* Assignment *
Set out exactly, line by line, the stretch of data below that begins at the line containing "- amorphous Si:H" and ends at the line containing "- amorphous Hf58Al34Lu8", with both ends kept.

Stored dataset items

Values estimated by a neural network for possibly hypothetical materials (not first-principles results):

- amorphous tin-arsenic-antimony (18 at.% Sn, 45 at.% As and 37 at.% Sb): ML-r²SCAN (remark: a learned potential made the glass) static relative permittivity ε_r 35.1
- amorphous Ti58Zr42 oxide: ML-r²SCAN (remark: a learned potential made the glass) static relative permittivity ε_r 27.6
- amorphous Hf52Zr30Ta13Si5 oxide: ML-r²SCAN (remark: a learned potential made the glass) static relative permittivity ε_r 19.6
- amorphous Al19.2Si11.2Ti3.6Nb2.2O63.8: ML-r²SCAN (remark: a learned potential made the glass) static relative permittivity ε_r 7.9
- amorphous Sn24.1Si4.9Zn3.8Ga2.1O65: ML-r²SCAN (remark: a learned potential made the glass) static relative permittivity ε_r 13.0
- amorphous germanium-silicon-tellurium (35 at.% Ge, 45 at.% Si and 20 at.% Te): ML-r²SCAN (remark: a learned potential made the glass) static relative permittivity ε_r 18.2
- amorphous Al21.4Si9.5P8.7O35N25.3: ML-r²SCAN (remark: a learned potential made the glass) static relative permittivity ε_r 8.0
- amorphous Hf13.3Ti8.7Nb8.1La2.3O67.6: ML-r²SCAN (remark: a learned potential made the glass) static relative permittivity ε_r 22.6
- amorphous Co84La16 oxide: ML-r²SCAN (remark: a learned potential made the glass) static relative permittivity ε_r 16.1
- amorphous Si28.5Al12.8O23.5N35.2: ML-r²SCAN (remark: a learned potential made the glass) static relative permittivity ε_r 8.0
- amorphous Nb17.6Ge12.8O69.6: ML-r²SCAN (remark: a learned potential made the glass) static relative permittivity ε_r 12.8
- amorphous Si20.3Y10.7La7.3O50N11.7: ML-r²SCAN (remark: a learned potential made the glass) static relative permittivity ε_r 13.3
- amorphous Si23.5B4.4Zr3.1Hf3.1O65.9: ML-r²SCAN (remark: a learned potential made the glass) static relative permittivity ε_r 5.21
- amorphous Ta18Al7.9Ti5.7O68.4: ML-r²SCAN (remark: a learned potential made the glass) static relative permittivity ε_r 16.3
- amorphous Ge19Sb17Se46Te18: ML-r²SCAN (remark: a learned potential made the glass) static relative permittivity ε_r 17.5
- amorphous Si56Bi44 oxide: ML-r²SCAN (remark: a learned potential made the glass) static relative permittivity ε_r 11.7
- amorphous Si:H (9 at.% H, 2.144 g/cc): ML-r²SCAN (remark: a learned potential made the glass) static relative permittivity ε_r 14.8
- amorphous ITZO (In:Sn:Zn = 41:33:26): ML-r²SCAN (remark: a learned potential made the glass) static relative permittivity ε_r 15.4
- amorphous Hf94Co6 oxide: ML-r²SCAN (remark: a learned potential made the glass) static relative permittivity ε_r 19.2
- amorphous Hf58Al34Lu8 oxide: ML-r²SCAN (remark: a learned potential made the glass) static relative permittivity ε_r 15.4
- amorphous Ga32.6Mg9.2O58.2: ML-r²SCAN (remark: a learned potential made the glass) static relative permittivity ε_r 10.9
- amorphous Si61Ge20Ti19 oxide: ML-r²SCAN (remark: a learned potential made the glass) static relative permittivity ε_r 5.37
- amorphous Hf18.9Y14.4Sr3.7O63: ML-r²SCAN (remark: a learned potential made the glass) static relative permittivity ε_r 18.3
- amorphous Al21.1Ta13.5O65.4: ML-r²SCAN (remark: a learned potential made the glass) static relative permittivity ε_r 11.8
- amorphous La19Hf15Si2.6O63.5: ML-r²SCAN (remark: a learned potential made the glass) static relative permittivity ε_r 21.3
- amorphous La47.8O13N39.1: ML-r²SCAN (remark: a learned potential made the glass) static relative permittivity ε_r 28.0
- amorphous Si54Mo46 oxynitride with 60% N: ML-r²SCAN (remark: a learned potential made the glass) static relative permittivity ε_r 13.7
- amorphous Nb48Mo43Ge9 oxide: ML-r²SCAN (remark: a learned potential made the glass) static relative permittivity ε_r 16.3
- amorphous Sn20.2Ta5.6Mg5.6Al3.5O65.2: ML-r²SCAN (remark: a learned potential made the glass) static relative permittivity ε_r 14.4
- amorphous Ge15.6Zr8.9W5.4Al1.9O68.2: ML-r²SCAN (remark: a learned potential made the glass) static relative permittivity ε_r 9.7
- amorphous La20.3Si10.3Al3.7Nb2.6O63.1: ML-r²SCAN (remark: a learned potential made the glass) static relative permittivity ε_r 17.1
- amorphous Si49Al36B15 oxide: ML-r²SCAN (remark: a learned potential made the glass) static relative permittivity ε_r 4.84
Values estimated by a neural network for real and hypothetical materials.

With ML-r2SCAN with HSE06 band edges, we obtain for In on Zn's site in ZnGa2S4 (I-4) (remark: further charges may be stable) a transition level above valence band (0/-1) of 3.0 eV.
Calculations on a Cs vacancy (V$_{\mathrm{Cs}}$) in W$_2$Bi$_3$Lu$_2$CsO$_{14}$ (P1, No. 1) with ML-r2SCAN with HSE06 band edges (remark: further charges may be stable) yield a transition level above valence band (0/-1) of 0.8 eV.
With ML-r2SCAN with HSE06 band edges, we obtain for Bi on Al's site in SrLa2Al2O7 (I4/mmm) (remark: further charges may be stable) a transition level above valence band (0/-1) of 4.0 eV.
Calculations on S-site N (N$_{\mathrm{S}}$) in GaZnAsS (R3m, No. 160) with ML-HSE06 hybrid DFT (remark: further charges may be stable) yield a transition level above valence band (0/-1) of 0.0 eV.
With ML-r2SCAN with HSE06 band edges, we obtain for a Hg vacancy (V$_{\mathrm{Hg}}$) in AlHgCsTe$_3$ (C2/c, No. 15) (remark: further charges may be stable) a transition level above valence band (0/-1) of 0.5 eV.
With ML-HSE06 hybrid DFT, we obtain for a Sn antisite on the Zr site (Sn$_{\mathrm{Zr}}$) in SnZr$_3$O$_8$ (P$\bar{1}$, No. 2) (remark: further charges may be stable) a transition level above valence band (0/-1) of 4.3 eV.
With ML-HSE06 hybrid DFT, we obtain for Sc vacancy in MgSc2HfS6 (R3) (remark: further charges may be stable) a transition level above valence band (0/-1) of 0.8 eV.
With ML-HSE06 hybrid DFT, we obtain for Mg on Ge's site in Cu2GeS3 (Cc) (remark: further charges may be stable) a transition level above valence band (0/-1) of 0.0 eV.
With ML-DD-RSH-CAM, we obtain for B-site Be (Be$_{\mathrm{B}}$) in BN (P6$_3$mc, No. 186) (remark: further charges may be stable) a transition level above valence band (0/-1) of 0.7 eV.
Calculations on O on Se's site in Zn4As2Se (C2) with ML-r2SCAN+rVV10 with HSE06 band edges (remark: further charges may be stable) yield a transition level above valence band (0/-1) of 1.1 eV.
Calculations on Cr on Al's site in MgAlF5 (C2/c) with ML-DD-RSH-CAM (remark: further charges may be stable) yield a transition level above valence band (0/-1) of 8.9 eV.
With ML-HSE06 hybrid DFT, we obtain for Zr-site Nb (Nb$_{\mathrm{Zr}}$) in Ag$_2$ZrSe$_2$O$_6$Cl$_2$ (Cmce, No. 64) (remark: further charges may be stable) a transition level above valence band (0/-1) of 2.7 eV.
With ML-r2SCAN with HSE06 band edges, we obtain for O-site N (N$_{\mathrm{O}}$) in V$_6$Ca$_4$O$_{19}$ (P$\bar{1}$, No. 2) (remark: further charges may be stable) a transition level above valence band (0/-1) of 2.0 eV.
Calculations on O vacancy in Ca2Nb2O7 (I41/acd) with ML-HSE06 hybrid DFT (remark: further charges may be stable) yield a transition level above valence band (0/-1) of 3.8 eV.
With ML-DD-RSH-CAM, we obtain for a P antisite on the Sn site (P$_{\mathrm{Sn}}$) in Sn$_3$Ag$_3$Ge$_2$P$_6$ (I$\bar{4}$3m, No. 217) (remark: further charges may be stable) a transition level above valence band (0/-1) of 0.4 eV.
With ML-r2SCAN with HSE06 band edges, we obtain for Ga-site Cr (Cr$_{\mathrm{Ga}}$) in GaMg$_2$SbN$_4$ (Pmn2$_1$, No. 31) (remark: further charges may be stable) a transition level above valence band (0/-1) of 3.0 eV.
Calculations on Mg on Al's site in MgAl2S4 (Pnma) with ML-r2SCAN with HSE06 band edges (remark: further charges may be stable) yield a transition level above valence band (0/-1) of 0.8 eV.
With ML-HSE06 hybrid DFT, we obtain for Ga-site Fe (Fe$_{\mathrm{Ga}}$) in Al$_2$GaSb$_3$ (Cc, No. 9) (remark: further charges may be stable) a transition level above valence band (0/-1) of 0.3 eV.
Calculations on Dy on K's site in K3PdH5 (P4/mbm) with ML-DD-RSH-CAM (remark: further charges may be stable; 4f levels left out) yield a transition level above valence band (0/-1) of 5.1 eV.
With ML-r2SCAN with HSE06 band edges, we obtain for a Ga antisite on the Ca site (Ga$_{\mathrm{Ca}}$) in Ga$_2$CaS$_4$ (Fddd, No. 70) (remark: further charges may be stable) a transition level above valence band (0/-1) of 1.5 eV.
Calculations on a Hg antisite on the In site (Hg$_{\mathrm{In}}$) in In$_4$HgP$_4$Se (R3m, No. 160) with ML-r2SCAN+rVV10 with HSE06 band edges (remark: further charges may be stable) yield a transition level above valence band (0/-1) of 0.0 eV.
With ML-HSE06 hybrid DFT, we obtain for Tm-site Mg (Mg$_{\mathrm{Tm}}$) in AgTmSe$_2$ (P2$_1$2$_1$2$_1$, No. 19) (remark: further charges may be stable; 4f levels left out) a transition level above valence band (0/-1) of 0.0 eV.
Calculations on Ba-site K (K$_{\mathrm{Ba}}$) in BaGe$_2$O$_5$ (Cmce, No. 64) with ML-DD-RSH-CAM (remark: further charges may be stable) yield a transition level above valence band (0/-1) of 1.9 eV.
Calculations on a Cr antisite on the Gd site (Cr$_{\mathrm{Gd}}$) in CrGd$_6$O$_{12}$ (R$\bar{3}$, No. 148) with ML-r2SCAN with HSE06 band edges (remark: further charges may be stable) yield a transition level above valence band (0/-1) of 2.0 eV.
Calculations on a Ge antisite on the Si site (Ge$_{\mathrm{Si}}$) in ordered BeGe$_{0.5}$Si$_{0.5}$As$_2$ (I$\bar{4}$, No. 82) with ML-r2SCAN+rVV10 with HSE06 band edges (remark: further charges may be stable) yield a transition level above valence band (0/-1) of 1.5 eV.
With ML-r2SCAN+rVV10 with HSE06 band edges, we obtain for Si-site Al (Al$_{\mathrm{Si}}$) in ordered CdGe$_{0.5}$Si$_{0.5}$As$_2$ (I$\bar{4}$, No. 82) (remark: further charges may be stable) a transition level above valence band (0/-1) of 0.0 eV.
Calculations on Te-site Sb (Sb$_{\mathrm{Te}}$) in Ag$_4$ZnTeSe$_2$ (P6$_3$mc, No. 186) with ML-r2SCAN with HSE06 band edges (remark: further charges may be stable) yield a transition level above valence band (0/-1) of 0.2 eV.
With ML-r2SCAN with HSE06 band edges, we obtain for a Si antisite on the Ge site (Si$_{\mathrm{Ge}}$) in ordered Ga$_{0.5}$Al$_{0.5}$Ge$_{0.5}$Si$_{0.5}$As (P6$_3$mc, No. 186) (remark: further charges may be stable) a transition level above valence band (0/-1) of 1.5 eV.
Calculations on O vacancy in Ca2Y(CO3)2F3 (Pbcn) with ML-DD-RSH-CAM (remark: further charges may be stable) yield a transition level above valence band (0/-1) of 8.7 eV.
With ML-r2SCAN with HSE06 band edges, we obtain for Sr-site Ho (Ho$_{\mathrm{Sr}}$) in SnSr$_2$ (Pnma, No. 62) (remark: further charges may be stable; 4f levels left out) a transition level above valence band (0/-1) of 0.8 eV.
Calculations on F on S's site in Sb2PS2 (C2/m) with ML-r2SCAN+rVV10 with HSE06 band edges (remark: further charges may be stable) yield a transition level above valence band (0/-1) of 0.7 eV.
With ML-DD-RSH-CAM, we obtain for an O vacancy (V$_{\mathrm{O}}$) in ScYCaO$_4$ (Pnma, No. 62) (remark: further charges may be stable) a transition level above valence band (0/-1) of 6.1 eV.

* Written answer *
- amorphous Si:H (9 at.% H, 2.144 g/cc): ML-r²SCAN (remark: a learned potential made the glass) static relative permittivity ε_r 14.8
- amorphous ITZO (In:Sn:Zn = 41:33:26): ML-r²SCAN (remark: a learned potential made the glass) static relative permittivity ε_r 15.4
- amorphous Hf94Co6 oxide: ML-r²SCAN (remark: a learned potential made the glass) static relative permittivity ε_r 19.2
- amorphous Hf58Al34Lu8 oxide: ML-r²SCAN (remark: a learned potential made the glass) static relative permittivity ε_r 15.4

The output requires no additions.